What the task requires: What the task requires is each entry, restated exactly.

━━━━━ Input for this task

{"compound": "P63/mcm Nb5N6(0001) on Cc Cu2GeS3(010)", "method": "ML-r²SCAN+rVV10 with HSE06 band edges", "remark": "this method failed a lab check", "n-type Schottky barrier height [eV]": 0.41}
{"compound": "Ta2Ni(101) deposited on hexagonal GaN(0001)A", "method": "ML-r²SCAN+rVV10 with HSE06 band edges", "remark": "this method failed a lab check", "n-type Schottky barrier height [eV]": 1.08}
{"compound": "WSi2(101) deposited on monoclinic Al2O3(100)", "method": "ML-r²SCAN+rVV10 with HSE06 band edges", "remark": "this method failed a lab check", "n-type Schottky barrier height [eV]": 3.21}
{"compound": "Bi(01-12) deposited on Bi2S3(100)", "method": "ML-r²SCAN+rVV10 with HSE06 band edges", "remark": "this method failed a lab check", "n-type Schottky barrier height [eV]": -0.16}
{"compound": "Hf5Al3N(10-10) deposited on AgIn5Se8(001)", "method": "ML-r²SCAN+rVV10 with HSE06 band edges", "remark": "this method failed a lab check", "n-type Schottky barrier height [eV]": 0.57}
{"compound": "Im-3m Ta(110) on I4/mmm Ba4As2O(001)", "method": "ML-r²SCAN+rVV10 with HSE06 band edges", "remark": "this method failed a lab check", "n-type Schottky barrier height [eV]": -0.21}
{"compound": "LaGa2(0001) deposited on Al4C3(0001)", "method": "ML-r²SCAN+rVV10 with HSE06 band edges", "remark": "this method failed a lab check", "n-type Schottky barrier height [eV]": 0.48}
{"compound": "V5Si3(110) deposited on AlInAs2(001) [zincblende (100)]", "method": "ML-r²SCAN+rVV10 with HSE06 band edges", "remark": "this method failed a lab check", "n-type Schottky barrier height [eV]": 0.61}
{"compound": "Im-3m Fe(110) on Pmc21 AlGaN2(110) [wurtzite (10-10)]", "method": "ML-r²SCAN+rVV10 with HSE06 band edges", "remark": "this method failed a lab check", "n-type Schottky barrier height [eV]": 1.87}
{"compound": "Bi3Se4(0001) deposited on triclinic HfZrO4(001) [baddeleyite (001)]", "method": "ML-r²SCAN+rVV10 with HSE06 band edges", "remark": "this method failed a lab check", "n-type Schottky barrier height [eV]": 2.05}
{"compound": "Pnma Co2Si(100) on P42/mnm ZnSb2O6(100)", "method": "ML-r²SCAN+rVV10 with HSE06 band edges", "remark": "this method failed a lab check", "n-type Schottky barrier height [eV]": -0.27}
{"compound": "P63/mmc C(0001) on F-43m AlSb(110)", "method": "ML-r²SCAN+rVV10 with HSE06 band edges", "remark": "this method failed a lab check", "n-type Schottky barrier height [eV]": 0.94}
{"compound": "Ccce AuSn4(110) on P63/mmc InSe(0001)", "method": "ML-r²SCAN+rVV10 with HSE06 band edges", "remark": "this method failed a lab check", "n-type Schottky barrier height [eV]": -0.17}
{"compound": "AlB2-type YSi2(10-11) deposited on AgLaOS(001)", "method": "ML-r²SCAN+rVV10 with HSE06 band edges", "remark": "this method failed a lab check", "n-type Schottky barrier height [eV]": 1.42}
{"compound": "Ir2P(111) deposited on BaCO3(001)", "method": "ML-r²SCAN+rVV10 with HSE06 band edges", "remark": "this method failed a lab check", "n-type Schottky barrier height [eV]": 3.59}
{"compound": "NbGe2(10-11) deposited on Ba2NF(10-14)", "method": "ML-r²SCAN+rVV10 with HSE06 band edges", "remark": "this method failed a lab check", "n-type Schottky barrier height [eV]": 0.42}
{"compound": "Pd(100) deposited on Ge(100)", "method": "ML-r²SCAN+rVV10 with HSE06 band edges", "remark": "this method failed a lab check", "n-type Schottky barrier height [eV]": 0.65}
{"compound": "Fm-3m Cu(111) on R-3m RbNdS2(0001)", "method": "ML-r²SCAN+rVV10 with HSE06 band edges", "remark": "this method failed a lab check; 4f levels left out", "n-type Schottky barrier height [eV]": 2.81}
{"compound": "Au(111) deposited on Tb2O2Te(101), fit 4", "method": "ML-r²SCAN+rVV10 with HSE06 band edges", "remark": "this method failed a lab check; 4f levels left out", "n-type Schottky barrier height [eV]": 1.52}
{"compound": "MgB2(10-10) deposited on cubic ZnS(100)", "method": "ML-r²SCAN+rVV10 with HSE06 band edges", "remark": "this method failed a lab check", "n-type Schottky barrier height [eV]": 1.40}
{"compound": "NbIr(101) deposited on ZnGeAs2(110)", "method": "ML-r²SCAN+rVV10 with HSE06 band edges", "remark": "this method failed a lab check", "n-type Schottky barrier height [eV]": 0.46}
{"compound": "ScAl3(111) deposited on trigonal Si3N4(10-10)", "method": "ML-r²SCAN+rVV10 with HSE06 band edges", "remark": "this method failed a lab check", "n-type Schottky barrier height [eV]": 3.73}
{"compound": "TiN(100) deposited on AlGaAs2(001) [zincblende (100)]", "method": "ML-r²SCAN+rVV10 with HSE06 band edges", "remark": "this method failed a lab check", "n-type Schottky barrier height [eV]": 0.89}
{"compound": "TmAu(110) deposited on BaBr2(100)", "method": "ML-r²SCAN+rVV10 with HSE06 band edges", "remark": "this method failed a lab check; 4f levels left out", "n-type Schottky barrier height [eV]": 1.28}
{"compound": "Pm-3m SrHg(110) on R-3m Ba3P2O8(01-15), fit 2", "method": "ML-r²SCAN+rVV10 with HSE06 band edges", "remark": "this method failed a lab check", "n-type Schottky barrier height [eV]": 1.87}
{"compound": "Nb3B4(001) deposited on trigonal SiO2(10-10)", "method": "ML-r²SCAN+rVV10 with HSE06 band edges", "remark": "this method failed a lab check", "n-type Schottky barrier height [eV]": 3.14}
{"compound": "TaAs2(20-1) deposited on LiAlSi(110)", "method": "ML-r²SCAN+rVV10 with HSE06 band edges", "remark": "this method failed a lab check", "n-type Schottky barrier height [eV]": 0.12}
{"compound": "Al(111) deposited on MgI2(01-11), fit 4", "method": "ML-r²SCAN+rVV10 with HSE06 band edges", "remark": "this method failed a lab check", "n-type Schottky barrier height [eV]": 1.90}
{"compound": "HfMo2(111) deposited on Si(111)", "method": "ML-r²SCAN+rVV10 with HSE06 band edges", "remark": "this method failed a lab check", "n-type Schottky barrier height [eV]": 0.34}
{"compound": "Be(10-10) deposited on MgSiN2(100)", "method": "ML-r²SCAN+rVV10 with HSE06 band edges", "remark": "this method failed a lab check", "n-type Schottky barrier height [eV]": 2.86}
{"compound": "ZrIr3(110) deposited on ZnSe(110)", "method": "ML-r²SCAN+rVV10 with HSE06 band edges", "remark": "this method failed a lab check", "n-type Schottky barrier height [eV]": 0.83}
{"compound": "Be(0001) deposited on rhombohedral MoS2(0001)", "method": "ML-r²SCAN+rVV10 with HSE06 band edges", "remark": "this method failed a lab check", "n-type Schottky barrier height [eV]": 0.85}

━━━━━━━━━━

Task solution:
{"compound": "P63/mcm Nb5N6(0001) on Cc Cu2GeS3(010)", "method": "ML-r²SCAN+rVV10 with HSE06 band edges", "remark": "this method failed a lab check", "n-type Schottky barrier height [eV]": 0.41}
{"compound": "Ta2Ni(101) deposited on hexagonal GaN(0001)A", "method": "ML-r²SCAN+rVV10 with HSE06 band edges", "remark": "this method failed a lab check", "n-type Schottky barrier height [eV]": 1.08}
{"compound": "WSi2(101) deposited on monoclinic Al2O3(100)", "method": "ML-r²SCAN+rVV10 with HSE06 band edges", "remark": "this method failed a lab check", "n-type Schottky barrier height [eV]": 3.21}
{"compound": "Bi(01-12) deposited on Bi2S3(100)", "method": "ML-r²SCAN+rVV10 with HSE06 band edges", "remark": "this method failed a lab check", "n-type Schottky barrier height [eV]": -0.16}
{"compound": "Hf5Al3N(10-10) deposited on AgIn5Se8(001)", "method": "ML-r²SCAN+rVV10 with HSE06 band edges", "remark": "this method failed a lab check", "n-type Schottky barrier height [eV]": 0.57}
{"compound": "Im-3m Ta(110) on I4/mmm Ba4As2O(001)", "method": "ML-r²SCAN+rVV10 with HSE06 band edges", "remark": "this method failed a lab check", "n-type Schottky barrier height [eV]": -0.21}
{"compound": "LaGa2(0001) deposited on Al4C3(0001)", "method": "ML-r²SCAN+rVV10 with HSE06 band edges", "remark": "this method failed a lab check", "n-type Schottky barrier height [eV]": 0.48}
{"compound": "V5Si3(110) deposited on AlInAs2(001) [zincblende (100)]", "method": "ML-r²SCAN+rVV10 with HSE06 band edges", "remark": "this method failed a lab check", "n-type Schottky barrier height [eV]": 0.61}
{"compound": "Im-3m Fe(110) on Pmc21 AlGaN2(110) [wurtzite (10-10)]", "method": "ML-r²SCAN+rVV10 with HSE06 band edges", "remark": "this method failed a lab check", "n-type Schottky barrier height [eV]": 1.87}
{"compound": "Bi3Se4(0001) deposited on triclinic HfZrO4(001) [baddeleyite (001)]", "method": "ML-r²SCAN+rVV10 with HSE06 band edges", "remark": "this method failed a lab check", "n-type Schottky barrier height [eV]": 2.05}
{"compound": "Pnma Co2Si(100) on P42/mnm ZnSb2O6(100)", "method": "ML-r²SCAN+rVV10 with HSE06 band edges", "remark": "this method failed a lab check", "n-type Schottky barrier height [eV]": -0.27}
{"compound": "P63/mmc C(0001) on F-43m AlSb(110)", "method": "ML-r²SCAN+rVV10 with HSE06 band edges", "remark": "this method failed a lab check", "n-type Schottky barrier height [eV]": 0.94}
{"compound": "Ccce AuSn4(110) on P63/mmc InSe(0001)", "method": "ML-r²SCAN+rVV10 with HSE06 band edges", "remark": "this method failed a lab check", "n-type Schottky barrier height [eV]": -0.17}
{"compound": "AlB2-type YSi2(10-11) deposited on AgLaOS(001)", "method": "ML-r²SCAN+rVV10 with HSE06 band edges", "remark": "this method failed a lab check", "n-type Schottky barrier height [eV]": 1.42}
{"compound": "Ir2P(111) deposited on BaCO3(001)", "method": "ML-r²SCAN+rVV10 with HSE06 band edges", "remark": "this method failed a lab check", "n-type Schottky barrier height [eV]": 3.59}
{"compound": "NbGe2(10-11) deposited on Ba2NF(10-14)", "method": "ML-r²SCAN+rVV10 with HSE06 band edges", "remark": "this method failed a lab check", "n-type Schottky barrier height [eV]": 0.42}
{"compound": "Pd(100) deposited on Ge(100)", "method": "ML-r²SCAN+rVV10 with HSE06 band edges", "remark": "this method failed a lab check", "n-type Schottky barrier height [eV]": 0.65}
{"compound": "Fm-3m Cu(111) on R-3m RbNdS2(0001)", "method": "ML-r²SCAN+rVV10 with HSE06 band edges", "remark": "this method failed a lab check; 4f levels left out", "n-type Schottky barrier height [eV]": 2.81}
{"compound": "Au(111) deposited on Tb2O2Te(101), fit 4", "method": "ML-r²SCAN+rVV10 with HSE06 band edges", "remark": "this method failed a lab check; 4f levels left out", "n-type Schottky barrier height [eV]": 1.52}
{"compound": "MgB2(10-10) deposited on cubic ZnS(100)", "method": "ML-r²SCAN+rVV10 with HSE06 band edges", "remark": "this method failed a lab check", "n-type Schottky barrier height [eV]": 1.40}
{"compound": "NbIr(101) deposited on ZnGeAs2(110)", "method": "ML-r²SCAN+rVV10 with HSE06 band edges", "remark": "this method failed a lab check", "n-type Schottky barrier height [eV]": 0.46}
{"compound": "ScAl3(111) deposited on trigonal Si3N4(10-10)", "method": "ML-r²SCAN+rVV10 with HSE06 band edges", "remark": "this method failed a lab check", "n-type Schottky barrier height [eV]": 3.73}
{"compound": "TiN(100) deposited on AlGaAs2(001) [zincblende (100)]", "method": "ML-r²SCAN+rVV10 with HSE06 band edges", "remark": "this method failed a lab check", "n-type Schottky barrier height [eV]": 0.89}
{"compound": "TmAu(110) deposited on BaBr2(100)", "method": "ML-r²SCAN+rVV10 with HSE06 band edges", "remark": "this method failed a lab check; 4f levels left out", "n-type Schottky barrier height [eV]": 1.28}
{"compound": "Pm-3m SrHg(110) on R-3m Ba3P2O8(01-15), fit 2", "method": "ML-r²SCAN+rVV10 with HSE06 band edges", "remark": "this method failed a lab check", "n-type Schottky barrier height [eV]": 1.87}
{"compound": "Nb3B4(001) deposited on trigonal SiO2(10-10)", "method": "ML-r²SCAN+rVV10 with HSE06 band edges", "remark": "this method failed a lab check", "n-type Schottky barrier height [eV]": 3.14}
{"compound": "TaAs2(20-1) deposited on LiAlSi(110)", "method": "ML-r²SCAN+rVV10 with HSE06 band edges", "remark": "this method failed a lab check", "n-type Schottky barrier height [eV]": 0.12}
{"compound": "Al(111) deposited on MgI2(01-11), fit 4", "method": "ML-r²SCAN+rVV10 with HSE06 band edges", "remark": "this method failed a lab check", "n-type Schottky barrier height [eV]": 1.90}
{"compound": "HfMo2(111) deposited on Si(111)", "method": "ML-r²SCAN+rVV10 with HSE06 band edges", "remark": "this method failed a lab check", "n-type Schottky barrier height [eV]": 0.34}
{"compound": "Be(10-10) deposited on MgSiN2(100)", "method": "ML-r²SCAN+rVV10 with HSE06 band edges", "remark": "this method failed a lab check", "n-type Schottky barrier height [eV]": 2.86}
{"compound": "ZrIr3(110) deposited on ZnSe(110)", "method": "ML-r²SCAN+rVV10 with HSE06 band edges", "remark": "this method failed a lab check", "n-type Schottky barrier height [eV]": 0.83}
{"compound": "Be(0001) deposited on rhombohedral MoS2(0001)", "method": "ML-r²SCAN+rVV10 with HSE06 band edges", "remark": "this method failed a lab check", "n-type Schottky barrier height [eV]": 0.85}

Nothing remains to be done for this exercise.